■ **Task requirements**: In the records below, find the line containing "Dy -2.222 -11.779 7.95"; give it again exactly, along with every line that follows, and nothing else.

*** Given data Section Begins ***

O -2.994 -11.838 3.221
O 6.285 -11.535 3.177
O 3.253 -11.453 3.773
O 3.822 -8.24 3.946
O 3.402 -5.106 3.852
O 0.671 -11.909 4.005
O 0.668 -5.188 3.994
O 1.187 -8.413 4.193
O -1.624 -8.035 4.65
O -1.497 -15.068 4.754
Si -3.037 -11.752 4.854
Si 2.615 -8.297 4.999
O -3.871 -10.396 5.186
O -3.859 -13.005 5.445
O -1.561 -11.748 5.523
Dy 0.031 -10.124 5.451
O 2.647 -9.576 6.002
O 2.465 -7.013 5.994
Dy -2.222 -11.779 7.95

B in place of one O atom (B7Dy30O77Si12, charge -1), loosely relaxed in r2SCAN:
126
Lattice="-9.1554 -6.7213 -0.0571 4.5052 -6.7213 -7.9761 4.6501 -6.7213 8.0333" pbc="T T T"
Dy 2.318 -8.42 -7.898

*** Given data Section Ends ***

■ **Completed exercise**:
Dy -2.222 -11.779 7.95

B in place of one O atom (B7Dy30O77Si12, charge -1), loosely relaxed in r2SCAN:
126
Lattice="-9.1554 -6.7213 -0.0571 4.5052 -6.7213 -7.9761 4.6501 -6.7213 8.0333" pbc="T T T"
Dy 2.318 -8.42 -7.898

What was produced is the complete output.